**ABOUT THIS EXERCISE:** Copy out the lines of the records below, and only those lines, from the one with "ML-r2SCAN run on Ti2GaSi" through the one with "ML-r2SCAN run on Pd₅S₅Au₂", exactly as they appear.
* * * * *
Machine-learning estimates for materials that may not exist (not calculations):

ML-r2SCAN run on PdPtZnIn (F-43m) finished: optical dielectric constant (real part, 633 nm) = -7
ML-r2SCAN run on Mg₃Te (Pm3̄m) finished: optical dielectric constant (real part, 633 nm) = -8
ML-r2SCAN run on Zn₂Ga₂Ni (P4/mbm) finished: optical dielectric constant (real part, 633 nm) = -13
ML-r2SCAN run on V₆PS₂ (C2/m) finished: optical dielectric constant (real part, 633 nm) = -1
ML-r2SCAN run on BaOs₂P₂ (I4/mmm) finished: optical dielectric constant (real part, 633 nm) = 7
ML-r2SCAN run on Ba₂CaYSn₆ (P2₁/c) finished: optical dielectric constant (real part, 633 nm) = 3
ML-r2SCAN run on CeFe₄Al₈ (I4/mmm) finished: optical dielectric constant (real part, 633 nm) = 1
ML-r2SCAN run on CaZnIn₅ (P4/mmm) finished: optical dielectric constant (real part, 633 nm) = -24
ML-r2SCAN run on Mg₂Ir (Fd3̄m) finished: optical dielectric constant (real part, 633 nm) = 0
ML-r2SCAN run on YHf₂Ir₃ (Pmma) finished: optical dielectric constant (real part, 633 nm) = -1
ML-r2SCAN run on LaMn2Si2 (I4/mmm) finished: optical dielectric constant (real part, 633 nm) = 8
ML-r2SCAN run on Ti2GaSi (R-3m) finished: optical dielectric constant (real part, 633 nm) = 4
ML-r2SCAN run on YbAgSn (P6̄2m) finished: optical dielectric constant (real part, 633 nm) = 7
ML-r2SCAN run on Th₃MgAs₆Pt₂ (P1) finished: optical dielectric constant (real part, 633 nm) = 12
ML-r2SCAN run on ordered Ta₀.₅Nb₂.₅B (I4/mmm) finished: optical dielectric constant (real part, 633 nm) = 0
ML-r2SCAN run on ScHfPTe (R3m) finished: optical dielectric constant (real part, 633 nm) = 4
ML-r2SCAN run on ScGa₅Al₂ (P4/mmm) finished: optical dielectric constant (real part, 633 nm) = -28
ML-r2SCAN run on Sc₂Cu₅Ga (Amm2) finished: optical dielectric constant (real part, 633 nm) = -5
ML-r2SCAN run on La₂Ti₅Ga₄ (Fmmm) finished: optical dielectric constant (real part, 633 nm) = 2
ML-r2SCAN run on Mg₃Cd₂Fe₂ (C2/m) finished: optical dielectric constant (real part, 633 nm) = -8
ML-r2SCAN run on Ca2BiSn6 (Amm2) finished: optical dielectric constant (real part, 633 nm) = -12
ML-r2SCAN run on Pd₅S₅Au₂ (C2/m) finished: optical dielectric constant (real part, 633 nm) = 1
ML-r2SCAN run on La₆In₆Ga₆Ag (P1) finished: optical dielectric constant (real part, 633 nm) = -2
ML-r2SCAN run on In₄GeP (P4/mmm) finished: optical dielectric constant (real part, 633 nm) = -6
ML-r2SCAN run on V₃Au₂Ti₉ (Immm) finished: optical dielectric constant (real part, 633 nm) = 0
ML-r2SCAN run on Rh₃Pd₂Ga₇ (Cmmm) finished: optical dielectric constant (real part, 633 nm) = -2
ML-r2SCAN run on Y₂Ga₂Sn (P4/mbm) finished: optical dielectric constant (real part, 633 nm) = 0
ML-r2SCAN run on Ti8FeNi3 (P4/mmm) finished: optical dielectric constant (real part, 633 nm) = -1
ML-r2SCAN run on Pt₂Zn₄GaAl (P6̄m2) finished: optical dielectric constant (real part, 633 nm) = 6
ML-r2SCAN run on Sc₄VFe₅ (P4/mmm) finished: optical dielectric constant (real part, 633 nm) = 0
ML-r2SCAN run on Mg3Ni9AlB2 (P-3m1) finished: optical dielectric constant (real part, 633 nm) = -9
ML-r2SCAN run on Ba₂Ni₄GaGe₃ (P4̄m2) finished: optical dielectric constant (real part, 633 nm) = -6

Within ML-r²SCAN, a dilute Si dopant in fcc aluminum is found to have a heat of solution from its element of 0.66 eV.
(0001)-oriented Sr3(PO4)2 surface (space group R-3m, no. 166), from the bulk band edges by ML-HSE06 hybrid DFT => ionization potential 5.33 eV
amorphous Ga34Se66 by an ML model of a learned potential => mass density 4.47 g/cm3
β-Al0.25In0.5Ga1.25O3–β-Al1.25In0.5Ga0.25O3 heterointerface, coherently strained to (001)-oriented β-Sc2O3 by an ML model of a dielectric-dependent hybrid + SOC (remark: this method failed a lab check) => ΔEv (β-Al0.25In0.5Ga1.25O3 relative to β-Al1.25In0.5Ga0.25O3) 0.31 eV
Pm-3m LuMg(100) on Fm-3m CeO2(111) by ML-r2SCAN+rVV10 (remark: this method failed a lab check) => W_sep 3.17 J m-2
* * * * *
**REPLY TO THE TASK:**
ML-r2SCAN run on Ti2GaSi (R-3m) finished: optical dielectric constant (real part, 633 nm) = 4
ML-r2SCAN run on YbAgSn (P6̄2m) finished: optical dielectric constant (real part, 633 nm) = 7
ML-r2SCAN run on Th₃MgAs₆Pt₂ (P1) finished: optical dielectric constant (real part, 633 nm) = 12
ML-r2SCAN run on ordered Ta₀.₅Nb₂.₅B (I4/mmm) finished: optical dielectric constant (real part, 633 nm) = 0
ML-r2SCAN run on ScHfPTe (R3m) finished: optical dielectric constant (real part, 633 nm) = 4
ML-r2SCAN run on ScGa₅Al₂ (P4/mmm) finished: optical dielectric constant (real part, 633 nm) = -28
ML-r2SCAN run on Sc₂Cu₅Ga (Amm2) finished: optical dielectric constant (real part, 633 nm) = -5
ML-r2SCAN run on La₂Ti₅Ga₄ (Fmmm) finished: optical dielectric constant (real part, 633 nm) = 2
ML-r2SCAN run on Mg₃Cd₂Fe₂ (C2/m) finished: optical dielectric constant (real part, 633 nm) = -8
ML-r2SCAN run on Ca2BiSn6 (Amm2) finished: optical dielectric constant (real part, 633 nm) = -12
ML-r2SCAN run on Pd₅S₅Au₂ (C2/m) finished: optical dielectric constant (real part, 633 nm) = 1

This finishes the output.